## Exercise aim
In the entries below, find each line with the string "values" and copy it.

## Data for review
==*==

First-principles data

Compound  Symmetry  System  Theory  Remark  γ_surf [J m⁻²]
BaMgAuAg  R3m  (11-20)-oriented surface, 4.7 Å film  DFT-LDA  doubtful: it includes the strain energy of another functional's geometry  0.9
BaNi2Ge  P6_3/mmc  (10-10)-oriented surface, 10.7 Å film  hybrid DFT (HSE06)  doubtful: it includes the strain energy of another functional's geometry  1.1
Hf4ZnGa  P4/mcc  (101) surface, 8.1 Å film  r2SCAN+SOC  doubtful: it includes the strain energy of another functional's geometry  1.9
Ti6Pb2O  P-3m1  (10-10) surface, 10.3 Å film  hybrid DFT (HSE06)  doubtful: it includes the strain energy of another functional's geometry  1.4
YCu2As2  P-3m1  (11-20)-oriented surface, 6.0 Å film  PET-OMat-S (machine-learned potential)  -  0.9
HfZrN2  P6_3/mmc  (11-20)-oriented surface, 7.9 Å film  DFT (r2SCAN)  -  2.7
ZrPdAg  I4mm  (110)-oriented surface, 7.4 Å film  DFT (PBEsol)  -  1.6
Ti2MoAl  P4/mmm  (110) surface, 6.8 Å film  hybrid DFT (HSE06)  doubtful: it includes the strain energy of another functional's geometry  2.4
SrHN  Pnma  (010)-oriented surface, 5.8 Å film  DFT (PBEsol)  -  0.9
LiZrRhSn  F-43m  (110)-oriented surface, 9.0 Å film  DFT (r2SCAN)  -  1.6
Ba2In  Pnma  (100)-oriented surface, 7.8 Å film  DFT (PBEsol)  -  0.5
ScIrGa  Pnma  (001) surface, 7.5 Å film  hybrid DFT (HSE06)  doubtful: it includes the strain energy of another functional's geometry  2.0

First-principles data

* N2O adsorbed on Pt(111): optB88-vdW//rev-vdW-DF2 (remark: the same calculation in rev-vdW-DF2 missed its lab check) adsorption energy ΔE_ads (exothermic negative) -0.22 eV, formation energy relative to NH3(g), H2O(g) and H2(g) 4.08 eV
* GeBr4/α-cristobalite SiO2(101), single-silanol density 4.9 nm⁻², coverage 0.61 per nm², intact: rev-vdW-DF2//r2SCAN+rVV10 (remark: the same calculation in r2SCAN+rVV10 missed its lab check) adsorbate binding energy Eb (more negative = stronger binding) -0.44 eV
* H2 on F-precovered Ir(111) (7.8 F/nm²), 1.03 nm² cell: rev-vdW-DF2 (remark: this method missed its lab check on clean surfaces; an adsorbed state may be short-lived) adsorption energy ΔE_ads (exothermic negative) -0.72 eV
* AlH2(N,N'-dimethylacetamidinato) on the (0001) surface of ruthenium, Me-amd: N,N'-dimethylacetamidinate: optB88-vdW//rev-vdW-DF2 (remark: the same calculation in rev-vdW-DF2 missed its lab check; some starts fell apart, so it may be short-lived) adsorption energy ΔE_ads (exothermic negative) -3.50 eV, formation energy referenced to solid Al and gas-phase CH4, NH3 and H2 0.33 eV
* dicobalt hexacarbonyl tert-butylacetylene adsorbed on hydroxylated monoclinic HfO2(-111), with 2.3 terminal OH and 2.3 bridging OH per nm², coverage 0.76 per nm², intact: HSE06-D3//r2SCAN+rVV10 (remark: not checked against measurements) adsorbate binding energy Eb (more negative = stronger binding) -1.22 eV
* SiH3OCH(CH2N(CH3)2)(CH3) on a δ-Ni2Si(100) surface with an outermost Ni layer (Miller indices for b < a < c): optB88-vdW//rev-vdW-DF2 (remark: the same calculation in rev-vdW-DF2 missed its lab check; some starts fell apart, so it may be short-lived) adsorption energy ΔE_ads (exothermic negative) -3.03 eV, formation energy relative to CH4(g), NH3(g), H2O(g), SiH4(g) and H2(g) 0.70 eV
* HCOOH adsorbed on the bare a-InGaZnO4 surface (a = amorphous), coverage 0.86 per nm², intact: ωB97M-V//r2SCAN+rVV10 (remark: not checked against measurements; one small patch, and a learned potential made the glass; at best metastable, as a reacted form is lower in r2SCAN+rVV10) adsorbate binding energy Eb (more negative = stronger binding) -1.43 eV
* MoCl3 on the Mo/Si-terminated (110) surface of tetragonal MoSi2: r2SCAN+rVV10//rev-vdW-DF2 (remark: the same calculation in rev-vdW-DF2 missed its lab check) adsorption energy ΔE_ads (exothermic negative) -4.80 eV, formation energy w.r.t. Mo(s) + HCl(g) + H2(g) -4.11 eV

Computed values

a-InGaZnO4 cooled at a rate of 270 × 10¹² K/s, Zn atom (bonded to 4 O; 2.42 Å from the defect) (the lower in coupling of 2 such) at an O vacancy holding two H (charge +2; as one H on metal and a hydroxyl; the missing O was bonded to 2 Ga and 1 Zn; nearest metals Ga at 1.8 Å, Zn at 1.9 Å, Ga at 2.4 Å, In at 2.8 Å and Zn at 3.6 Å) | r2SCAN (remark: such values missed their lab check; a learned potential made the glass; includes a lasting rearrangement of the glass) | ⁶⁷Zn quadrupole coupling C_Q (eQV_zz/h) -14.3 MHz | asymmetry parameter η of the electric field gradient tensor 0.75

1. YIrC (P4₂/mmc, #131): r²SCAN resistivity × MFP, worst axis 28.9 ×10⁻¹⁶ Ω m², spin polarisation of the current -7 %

==*==

## Response box
Computed values
a-InGaZnO4 cooled at a rate of 270 × 10¹² K/s, Zn atom (bonded to 4 O; 2.42 Å from the defect) (the lower in coupling of 2 such) at an O vacancy holding two H (charge +2; as one H on metal and a hydroxyl; the missing O was bonded to 2 Ga and 1 Zn; nearest metals Ga at 1.8 Å, Zn at 1.9 Å, Ga at 2.4 Å, In at 2.8 Å and Zn at 3.6 Å) | r2SCAN (remark: such values missed their lab check; a learned potential made the glass; includes a lasting rearrangement of the glass) | ⁶⁷Zn quadrupole coupling C_Q (eQV_zz/h) -14.3 MHz | asymmetry parameter η of the electric field gradient tensor 0.75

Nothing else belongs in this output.